_Task directions_:
Please count the lines in the data below that hold "shear" and answer with the number by itself.

[Dataset records Boundary: Start]

Within PBEsol+DMFT, orthorhombic Co3Ga2Ge (Cmmm) (shear strain of +1.2% between the [100] and [001] directions) is found to have a largest long-lived d-shell local moment in the paramagnetic state of 0.315 Bohr magnetons, a largest instantaneous d-electron local moment of 1.378 Bohr magnetons and a quasi-particle mass in units of the bare band mass of 1.616.
YTiN2 (R-3m) was studied in PBEsol+DMFT, where its largest long-lived d-shell local moment in the paramagnetic state equals 0.089 Bohr magnetons, its largest instantaneous d-electron local moment equals 1.370 Bohr magnetons and its quasi-particle mass in units of the bare band mass equals 1.137.
Ti2PtAl3 (Cmmm) was studied in PBEsol+DMFT, where its largest long-lived d-shell local moment in the paramagnetic state equals 0.271 Bohr magnetons, its largest instantaneous d-electron local moment equals 1.648 Bohr magnetons and its quasi-particle mass in units of the bare band mass equals 1.252.
Ni5SbTe2 (I4/mmm) (at 8 GPa) was studied in PBEsol+DMFT, where its largest long-lived d-shell local moment in the paramagnetic state equals 0.077 Bohr magnetons, its largest instantaneous d-electron local moment equals 0.968 Bohr magnetons and its quasi-particle mass in units of the bare band mass equals 1.334.
HfSc3Co2 (Fmm2) was studied in PBEsol+DMFT, where its largest long-lived d-shell local moment in the paramagnetic state equals 0.049 Bohr magnetons, its largest instantaneous d-electron local moment equals 1.413 Bohr magnetons and its quasi-particle mass in units of the bare band mass equals 1.053.
hexagonal MoWSe2Te2 (P-6m2) was studied in PBEsol+DMFT, where its largest long-lived d-shell local moment in the paramagnetic state equals 0.042 Bohr magnetons and its largest instantaneous d-electron local moment equals 1.787 Bohr magnetons.
Within PBEsol+DMFT, monoclinic Cd2MnI5Cl (Cm) is found to have a largest long-lived d-shell local moment in the paramagnetic state of 4.869 Bohr magnetons and a largest instantaneous d-electron local moment of 4.882 Bohr magnetons.
Within PBEsol+DMFT, orthorhombic FeBi2 (Pnnm) is found to have a largest long-lived d-shell local moment in the paramagnetic state of 1.745 Bohr magnetons, a largest instantaneous d-electron local moment of 2.260 Bohr magnetons and a quasi-particle mass in units of the bare band mass of 3.776.
Within PBEsol+DMFT, D019 Ni3Sn is found to have a largest long-lived d-shell local moment in the paramagnetic state of 0.084 Bohr magnetons, a largest instantaneous d-electron local moment of 0.984 Bohr magnetons and a quasi-particle mass in units of the bare band mass of 1.510.
cubic ScReNi4 (F-43m) was studied in PBEsol+DMFT, where its largest long-lived d-shell local moment in the paramagnetic state equals 0.153 Bohr magnetons, its largest instantaneous d-electron local moment equals 1.054 Bohr magnetons and its quasi-particle mass in units of the bare band mass equals 1.348.
Within PBEsol+DMFT, FeTiF6 (P-1) (remark: not the ground state) is found to have a largest long-lived d-shell local moment in the paramagnetic state of 3.888 Bohr magnetons and a largest instantaneous d-electron local moment of 3.903 Bohr magnetons.
trigonal FeHfSb2 (P-3m1) was studied in PBEsol+DMFT, where its largest long-lived d-shell local moment in the paramagnetic state equals 0.345 Bohr magnetons, its largest instantaneous d-electron local moment equals 1.688 Bohr magnetons and its quasi-particle mass in units of the bare band mass equals 1.344.
Within PBEsol+DMFT, cubic GdMnCo4 (F-43m) (remark: not the ground state) is found to have a largest long-lived d-shell local moment in the paramagnetic state of 3.809 Bohr magnetons and a largest instantaneous d-electron local moment of 3.916 Bohr magnetons.
tetragonal FeCo2PdN (P4/mmm) (shear strain of +1.12% between the [110] and [001] directions) was studied in PBEsol+DMFT, where its largest long-lived d-shell local moment in the paramagnetic state equals 2.515 Bohr magnetons and its largest instantaneous d-electron local moment equals 2.761 Bohr magnetons.
L11 PtPd (R-3m) was studied in PBEsol+DMFT, where its largest long-lived d-shell local moment in the paramagnetic state equals 0.095 Bohr magnetons, its largest instantaneous d-electron local moment equals 0.742 Bohr magnetons and its quasi-particle mass in units of the bare band mass equals 1.083.
Within PBEsol+DMFT, O1-nickel(IV) oxide (P-3m1) is found to have a largest long-lived d-shell local moment in the paramagnetic state of 0.000 Bohr magnetons and a largest instantaneous d-electron local moment of 1.191 Bohr magnetons.
Hf2TiAlC4 (Pmmm) was studied in PBEsol+DMFT, where its largest long-lived d-shell local moment in the paramagnetic state equals 0.038 Bohr magnetons, its largest instantaneous d-electron local moment equals 1.470 Bohr magnetons and its quasi-particle mass in units of the bare band mass equals 1.006.
Within PBEsol+DMFT, orthorhombic Ti2VAu (Ama2) is found to have a largest long-lived d-shell local moment in the paramagnetic state of 0.561 Bohr magnetons, a largest instantaneous d-electron local moment of 2.083 Bohr magnetons and a quasi-particle mass in units of the bare band mass of 1.400.
Within PBEsol+DMFT, tetragonal MnCu (P4/mmm) is found to have a largest long-lived d-shell local moment in the paramagnetic state of 3.545 Bohr magnetons and a largest instantaneous d-electron local moment of 3.687 Bohr magnetons.
tetragonal SrNi2Ge2 (I4/mmm) was studied in PBEsol+DMFT, where its largest long-lived d-shell local moment in the paramagnetic state equals 0.071 Bohr magnetons, its largest instantaneous d-electron local moment equals 0.982 Bohr magnetons and its quasi-particle mass in units of the bare band mass equals 1.215.
Within PBEsol+DMFT, cubic PdNiIn2 (Fm-3m) is found to have a largest long-lived d-shell local moment in the paramagnetic state of 0.056 Bohr magnetons, a largest instantaneous d-electron local moment of 0.931 Bohr magnetons and a quasi-particle mass in units of the bare band mass of 1.180.
Within PBEsol+DMFT, orthorhombic Nb2WCN2 (Amm2) (shear strain of +4.5% between the [010] and [001] directions) is found to have a largest long-lived d-shell local moment in the paramagnetic state of 0.000 Bohr magnetons, a largest instantaneous d-electron local moment of 1.630 Bohr magnetons and a quasi-particle mass in units of the bare band mass of 1.051.
FePdCu2 (P4mm) (+1% uniaxial strain along [100]) was studied in PBEsol+DMFT, where its largest long-lived d-shell local moment in the paramagnetic state equals 2.623 Bohr magnetons and its largest instantaneous d-electron local moment equals 2.795 Bohr magnetons.
In2CuGa3O6 (C2/m) was studied in PBEsol+DMFT, where its largest long-lived d-shell local moment in the paramagnetic state equals 0.013 Bohr magnetons, its largest instantaneous d-electron local moment equals 0.305 Bohr magnetons and its quasi-particle mass in units of the bare band mass equals 1.001.
Within PBEsol+DMFT, orthorhombic Rh5Mg (Cmmm) is found to have a largest long-lived d-shell local moment in the paramagnetic state of 0.161 Bohr magnetons, a largest instantaneous d-electron local moment of 1.284 Bohr magnetons and a quasi-particle mass in units of the bare band mass of 1.247.
orthorhombic VRuPtAu (Pmmm) (biaxially strained by +1.5% in the (100) plane) was studied in PBEsol+DMFT, where its largest long-lived d-shell local moment in the paramagnetic state equals 0.729 Bohr magnetons, its largest instantaneous d-electron local moment equals 1.997 Bohr magnetons and its quasi-particle mass in units of the bare band mass equals 1.525.
monoclinic Cd3Pt6CoNi2 (C2/m) was studied in PBEsol+DMFT, where its largest long-lived d-shell local moment in the paramagnetic state equals 1.818 Bohr magnetons and its largest instantaneous d-electron local moment equals 1.984 Bohr magnetons.
ZrTiAs2 (P-3m1) was studied in PBEsol+DMFT, where its largest long-lived d-shell local moment in the paramagnetic state equals 0.171 Bohr magnetons, its largest instantaneous d-electron local moment equals 1.600 Bohr magnetons and its quasi-particle mass in units of the bare band mass equals 1.159.
Within PBEsol+DMFT, cubic LiTiRhPb (F-43m) (uniaxial strain ∥ [001]: +1%, transverse dimensions constant) is found to have a largest long-lived d-shell local moment in the paramagnetic state of 0.028 Bohr magnetons and a largest instantaneous d-electron local moment of 1.643 Bohr magnetons.
Within PBEsol+DMFT, rhombohedral Ti2CoAl3 (R-3m) (at 4 GPa) is found to have a largest long-lived d-shell local moment in the paramagnetic state of 0.288 Bohr magnetons, a largest instantaneous d-electron local moment of 1.652 Bohr magnetons and a quasi-particle mass in units of the bare band mass of 1.295.
TaNbAu10 (C2/m) was studied in PBEsol+DMFT, where its largest long-lived d-shell local moment in the paramagnetic state equals 0.648 Bohr magnetons, its largest instantaneous d-electron local moment equals 1.913 Bohr magnetons and its quasi-particle mass in units of the bare band mass equals 1.188.
Within PBEsol+DMFT, tetragonal palladous oxide (P4_2/mmc) is found to have a largest long-lived d-shell local moment in the paramagnetic state of 0.054 Bohr magnetons, a largest instantaneous d-electron local moment of 0.859 Bohr magnetons and a quasi-particle mass in units of the bare band mass of 1.194.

[Dataset records Boundary: End]

_Answer to this problem_:
3